ABOUT THIS EXERCISE: Set out exactly, and with nothing added, the line containing "Fd-3m PrMg2(110) on" and every line after it through the final line of the data.

+ + + + + + +

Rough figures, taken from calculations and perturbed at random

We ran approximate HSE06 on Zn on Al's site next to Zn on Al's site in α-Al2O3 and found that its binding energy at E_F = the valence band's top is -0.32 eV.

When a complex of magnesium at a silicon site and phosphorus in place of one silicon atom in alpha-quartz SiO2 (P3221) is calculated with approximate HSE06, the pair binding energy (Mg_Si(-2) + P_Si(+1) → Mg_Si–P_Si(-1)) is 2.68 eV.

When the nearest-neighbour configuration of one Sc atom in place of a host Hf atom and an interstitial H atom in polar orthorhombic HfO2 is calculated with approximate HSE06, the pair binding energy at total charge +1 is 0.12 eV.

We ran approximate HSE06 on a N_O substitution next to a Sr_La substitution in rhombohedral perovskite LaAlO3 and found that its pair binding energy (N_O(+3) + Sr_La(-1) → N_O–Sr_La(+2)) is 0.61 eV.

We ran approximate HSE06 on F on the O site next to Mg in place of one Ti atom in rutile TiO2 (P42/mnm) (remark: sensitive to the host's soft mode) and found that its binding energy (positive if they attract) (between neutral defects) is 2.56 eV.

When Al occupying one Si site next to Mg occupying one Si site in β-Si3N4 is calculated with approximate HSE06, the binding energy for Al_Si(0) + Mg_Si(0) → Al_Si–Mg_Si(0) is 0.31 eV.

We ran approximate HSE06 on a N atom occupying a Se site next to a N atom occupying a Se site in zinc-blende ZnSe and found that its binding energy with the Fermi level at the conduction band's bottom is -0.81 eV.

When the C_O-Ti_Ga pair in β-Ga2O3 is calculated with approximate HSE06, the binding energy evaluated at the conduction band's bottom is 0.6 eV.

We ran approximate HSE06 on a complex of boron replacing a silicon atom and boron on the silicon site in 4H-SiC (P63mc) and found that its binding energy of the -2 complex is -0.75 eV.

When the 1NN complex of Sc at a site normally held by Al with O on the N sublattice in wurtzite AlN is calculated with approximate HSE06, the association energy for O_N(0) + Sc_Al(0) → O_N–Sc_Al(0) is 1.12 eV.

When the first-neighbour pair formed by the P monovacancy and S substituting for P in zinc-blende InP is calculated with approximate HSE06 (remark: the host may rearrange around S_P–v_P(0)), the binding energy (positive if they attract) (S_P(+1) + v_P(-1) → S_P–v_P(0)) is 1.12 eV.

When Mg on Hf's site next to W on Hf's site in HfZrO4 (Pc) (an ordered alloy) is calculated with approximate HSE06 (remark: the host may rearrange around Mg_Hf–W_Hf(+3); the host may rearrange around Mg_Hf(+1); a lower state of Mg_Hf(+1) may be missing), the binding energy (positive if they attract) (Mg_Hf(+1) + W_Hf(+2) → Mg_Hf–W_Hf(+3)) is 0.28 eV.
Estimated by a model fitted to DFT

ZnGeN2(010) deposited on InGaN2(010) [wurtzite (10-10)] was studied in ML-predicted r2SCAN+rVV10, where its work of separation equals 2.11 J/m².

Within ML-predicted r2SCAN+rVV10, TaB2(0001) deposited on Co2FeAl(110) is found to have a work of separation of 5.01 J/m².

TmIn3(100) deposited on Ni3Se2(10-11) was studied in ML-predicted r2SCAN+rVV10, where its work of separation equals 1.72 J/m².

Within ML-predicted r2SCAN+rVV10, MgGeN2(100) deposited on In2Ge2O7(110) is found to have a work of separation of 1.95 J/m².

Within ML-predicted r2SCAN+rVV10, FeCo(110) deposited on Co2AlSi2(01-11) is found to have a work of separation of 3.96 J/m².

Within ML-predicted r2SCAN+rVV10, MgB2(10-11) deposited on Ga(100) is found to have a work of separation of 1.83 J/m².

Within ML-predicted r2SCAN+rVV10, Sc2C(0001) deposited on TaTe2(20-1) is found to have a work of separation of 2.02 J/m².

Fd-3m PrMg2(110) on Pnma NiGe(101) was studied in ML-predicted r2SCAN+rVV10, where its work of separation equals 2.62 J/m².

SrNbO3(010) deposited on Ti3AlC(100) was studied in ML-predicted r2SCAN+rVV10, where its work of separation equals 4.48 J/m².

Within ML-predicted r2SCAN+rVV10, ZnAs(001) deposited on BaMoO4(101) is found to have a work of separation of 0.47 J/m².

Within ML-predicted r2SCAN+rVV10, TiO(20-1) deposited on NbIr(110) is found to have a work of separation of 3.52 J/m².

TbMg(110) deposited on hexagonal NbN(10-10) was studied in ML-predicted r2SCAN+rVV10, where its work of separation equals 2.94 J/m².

+ + + + + + +

REPLY TO THE TASK:
Fd-3m PrMg2(110) on Pnma NiGe(101) was studied in ML-predicted r2SCAN+rVV10, where its work of separation equals 2.62 J/m².

SrNbO3(010) deposited on Ti3AlC(100) was studied in ML-predicted r2SCAN+rVV10, where its work of separation equals 4.48 J/m².

Within ML-predicted r2SCAN+rVV10, ZnAs(001) deposited on BaMoO4(101) is found to have a work of separation of 0.47 J/m².

Within ML-predicted r2SCAN+rVV10, TiO(20-1) deposited on NbIr(110) is found to have a work of separation of 3.52 J/m².

TbMg(110) deposited on hexagonal NbN(10-10) was studied in ML-predicted r2SCAN+rVV10, where its work of separation equals 2.94 J/m².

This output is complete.